■ Exercise objective ■
Repeat the entries below exactly and in full.

■ Material to process ■
Relaxed structures: I-42m Cu2CdSnTe4(001) on F-43m LuNiSb(100)

1 cell of Cu2CdSnTe4(001) on 2 of LuNiSb(100), with [100] along [001]; the film is strained by −0.2% and −0.2% in the plane and +0.4% along its normal. The learned potential PET-MAD placed the film on the substrate, for up to three pairs of terminations. DFT then relaxed up to 6 Å on each side of the interface, with the rest of the substrate held and the rest of the film rigid, and the same atoms of each slab alone.

The interface (4 Cd, 8 Cu, 16 Lu, 16 Ni, 16 Sb, 4 Sn and 16 Te atoms), relaxed in r2SCAN+rVV10:
80
Lattice="4.3831 4.3831 0 -4.3831 4.3831 0 0 0 61.44" pbc="T T F"
Ni 0 6.573 6.725
Sb -0.002 0.011 7.877
Sb -0.003 4.366 7.879
Lu -2.131 2.19 7.954
Lu 2.127 2.19 7.953
Ni -2.193 4.381 9.495
Ni 2.192 4.382 9.495
Sb -2.187 2.188 11.032
Sb 2.185 2.191 11.032
Lu -0.002 4.388 11.025
Lu 0.001 8.76 11.025
Ni 0 2.192 12.573
Ni 0 6.575 12.573
Sb 0 0 14.122
Lu -2.192 2.192 14.122
Lu 2.192 2.192 14.122
Sb 0 4.383 14.122
Ni -2.192 4.383 15.672
Ni 2.192 4.383 15.672
Lu 0 0 17.222
Sb -2.192 2.192 17.222
Sb 2.192 2.192 17.222
Lu 0 4.383 17.222
Ni 0 2.192 18.771
Ni 0 6.575 18.771
Sb 0 0 20.321
Lu -2.192 2.192 20.321
Lu 2.192 2.192 20.321
Sb 0 4.383 20.321
Ni -2.192 4.383 21.871
Ni 2.192 4.383 21.871
Lu 0 0 23.42
Sb -2.192 2.192 23.42
Sb 2.192 2.192 23.42
Lu 0 4.383 23.42
Ni 0 2.192 24.97
Ni 0 6.575 24.97
Sb 0 0.001 26.499
Lu -2.193 2.193 26.53
Lu 2.192 2.191 26.53
Sb -0.002 4.383 26.499
Ni 2.191 4.384 28.046
Ni -2.192 4.384 28.057
Lu 0.01 4.388 29.572
Lu 4.371 4.382 29.572
Sb -2.172 2.196 29.652
Sb 2.17 2.191 29.652
Ni -0.001 2.193 31.076
Cu 0 6.576 31.269
Te -0.102 4.282 32.585
Te -4.277 4.487 32.584
Sn 2.194 4.388 34.303
Cd -2.189 4.389 34.494
Te 2.19 2.243 36.153
Te 2.188 6.535 36.153
Cu -0.004 2.197 37.494
Cu -0.004 6.581 37.49
Te -4.359 4.386 38.832
Te -0.012 4.393 38.831
Sn -2.185 4.385 40.591
Cd 2.197 4.386 40.591
Te -2.196 6.559 42.349
Te -2.194 2.211 42.35
Cu -0.004 2.197 43.688
Cu -0.004 6.581 43.691
Te 0.024 4.386 45.029
Te 4.371 4.393 45.029
Cd -2.186 4.386 46.788
Sn 2.199 4.385 46.788
Te 2.189 2.211 48.547
Te 2.187 6.559 48.546
Cu -0.004 2.197 49.889
Cu -0.004 6.581 49.885
Te 0.005 0.013 51.219
Te -0.006 4.382 51.218
Sn -2.191 4.379 52.957
Cd 2.19 4.38 53.035
Cu 0.003 2.189 54.73
Te -1.962 6.503 54.742
Te 1.967 6.638 54.745

The strained slab of I-42m Cu2CdSnTe4(001) alone (4 Cd, 8 Cu, 4 Sn and 16 Te atoms), relaxed in r2SCAN+rVV10:
32
Lattice="4.3831 4.3831 0 -4.3831 4.3831 0 0 0 35.84" pbc="T T F"
Te -0.063 0.233 6.858
Te 0.066 4.173 6.858
Cu 0.002 6.587 6.867
Cd -2.19 4.388 8.581
Sn 2.194 4.389 8.657
Te 2.197 2.198 10.392
Te 2.182 6.579 10.391
Cu -0.004 2.197 11.724
Cu -0.003 6.58 11.72
Te -4.359 4.386 13.062
Te -0.012 4.393 13.062
Sn -2.184 4.385 14.821
Cd 2.197 4.386 14.821
Te -2.194 2.211 16.58
Te -2.196 6.559 16.579
Cu -0.003 2.197 17.918
Cu -0.004 6.58 17.922
Te 0.024 4.386 19.259
Te 4.371 4.393 19.259
Cd -2.186 4.386 21.018
Sn 2.199 4.385 21.018
Te 2.189 2.211 22.778
Te 2.188 6.559 22.777
Cu -0.004 2.197 24.119
Cu -0.003 6.58 24.115
Te 0.005 0.013 25.449
Te -0.005 4.382 25.448
Sn -2.19 4.379 27.187
Cd 2.19 4.379 27.265
Cu 0.003 2.189 28.961
Te -1.962 6.503 28.972
Te 1.967 6.638 28.975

■ Result ■
Relaxed structures: I-42m Cu2CdSnTe4(001) on F-43m LuNiSb(100)

1 cell of Cu2CdSnTe4(001) on 2 of LuNiSb(100), with [100] along [001]; the film is strained by −0.2% and −0.2% in the plane and +0.4% along its normal. The learned potential PET-MAD placed the film on the substrate, for up to three pairs of terminations. DFT then relaxed up to 6 Å on each side of the interface, with the rest of the substrate held and the rest of the film rigid, and the same atoms of each slab alone.

The interface (4 Cd, 8 Cu, 16 Lu, 16 Ni, 16 Sb, 4 Sn and 16 Te atoms), relaxed in r2SCAN+rVV10:
80
Lattice="4.3831 4.3831 0 -4.3831 4.3831 0 0 0 61.44" pbc="T T F"
Ni 0 6.573 6.725
Sb -0.002 0.011 7.877
Sb -0.003 4.366 7.879
Lu -2.131 2.19 7.954
Lu 2.127 2.19 7.953
Ni -2.193 4.381 9.495
Ni 2.192 4.382 9.495
Sb -2.187 2.188 11.032
Sb 2.185 2.191 11.032
Lu -0.002 4.388 11.025
Lu 0.001 8.76 11.025
Ni 0 2.192 12.573
Ni 0 6.575 12.573
Sb 0 0 14.122
Lu -2.192 2.192 14.122
Lu 2.192 2.192 14.122
Sb 0 4.383 14.122
Ni -2.192 4.383 15.672
Ni 2.192 4.383 15.672
Lu 0 0 17.222
Sb -2.192 2.192 17.222
Sb 2.192 2.192 17.222
Lu 0 4.383 17.222
Ni 0 2.192 18.771
Ni 0 6.575 18.771
Sb 0 0 20.321
Lu -2.192 2.192 20.321
Lu 2.192 2.192 20.321
Sb 0 4.383 20.321
Ni -2.192 4.383 21.871
Ni 2.192 4.383 21.871
Lu 0 0 23.42
Sb -2.192 2.192 23.42
Sb 2.192 2.192 23.42
Lu 0 4.383 23.42
Ni 0 2.192 24.97
Ni 0 6.575 24.97
Sb 0 0.001 26.499
Lu -2.193 2.193 26.53
Lu 2.192 2.191 26.53
Sb -0.002 4.383 26.499
Ni 2.191 4.384 28.046
Ni -2.192 4.384 28.057
Lu 0.01 4.388 29.572
Lu 4.371 4.382 29.572
Sb -2.172 2.196 29.652
Sb 2.17 2.191 29.652
Ni -0.001 2.193 31.076
Cu 0 6.576 31.269
Te -0.102 4.282 32.585
Te -4.277 4.487 32.584
Sn 2.194 4.388 34.303
Cd -2.189 4.389 34.494
Te 2.19 2.243 36.153
Te 2.188 6.535 36.153
Cu -0.004 2.197 37.494
Cu -0.004 6.581 37.49
Te -4.359 4.386 38.832
Te -0.012 4.393 38.831
Sn -2.185 4.385 40.591
Cd 2.197 4.386 40.591
Te -2.196 6.559 42.349
Te -2.194 2.211 42.35
Cu -0.004 2.197 43.688
Cu -0.004 6.581 43.691
Te 0.024 4.386 45.029
Te 4.371 4.393 45.029
Cd -2.186 4.386 46.788
Sn 2.199 4.385 46.788
Te 2.189 2.211 48.547
Te 2.187 6.559 48.546
Cu -0.004 2.197 49.889
Cu -0.004 6.581 49.885
Te 0.005 0.013 51.219
Te -0.006 4.382 51.218
Sn -2.191 4.379 52.957
Cd 2.19 4.38 53.035
Cu 0.003 2.189 54.73
Te -1.962 6.503 54.742
Te 1.967 6.638 54.745

The strained slab of I-42m Cu2CdSnTe4(001) alone (4 Cd, 8 Cu, 4 Sn and 16 Te atoms), relaxed in r2SCAN+rVV10:
32
Lattice="4.3831 4.3831 0 -4.3831 4.3831 0 0 0 35.84" pbc="T T F"
Te -0.063 0.233 6.858
Te 0.066 4.173 6.858
Cu 0.002 6.587 6.867
Cd -2.19 4.388 8.581
Sn 2.194 4.389 8.657
Te 2.197 2.198 10.392
Te 2.182 6.579 10.391
Cu -0.004 2.197 11.724
Cu -0.003 6.58 11.72
Te -4.359 4.386 13.062
Te -0.012 4.393 13.062
Sn -2.184 4.385 14.821
Cd 2.197 4.386 14.821
Te -2.194 2.211 16.58
Te -2.196 6.559 16.579
Cu -0.003 2.197 17.918
Cu -0.004 6.58 17.922
Te 0.024 4.386 19.259
Te 4.371 4.393 19.259
Cd -2.186 4.386 21.018
Sn 2.199 4.385 21.018
Te 2.189 2.211 22.778
Te 2.188 6.559 22.777
Cu -0.004 2.197 24.119
Cu -0.003 6.58 24.115
Te 0.005 0.013 25.449
Te -0.005 4.382 25.448
Sn -2.19 4.379 27.187
Cd 2.19 4.379 27.265
Cu 0.003 2.189 28.961
Te -1.962 6.503 28.972
Te 1.967 6.638 28.975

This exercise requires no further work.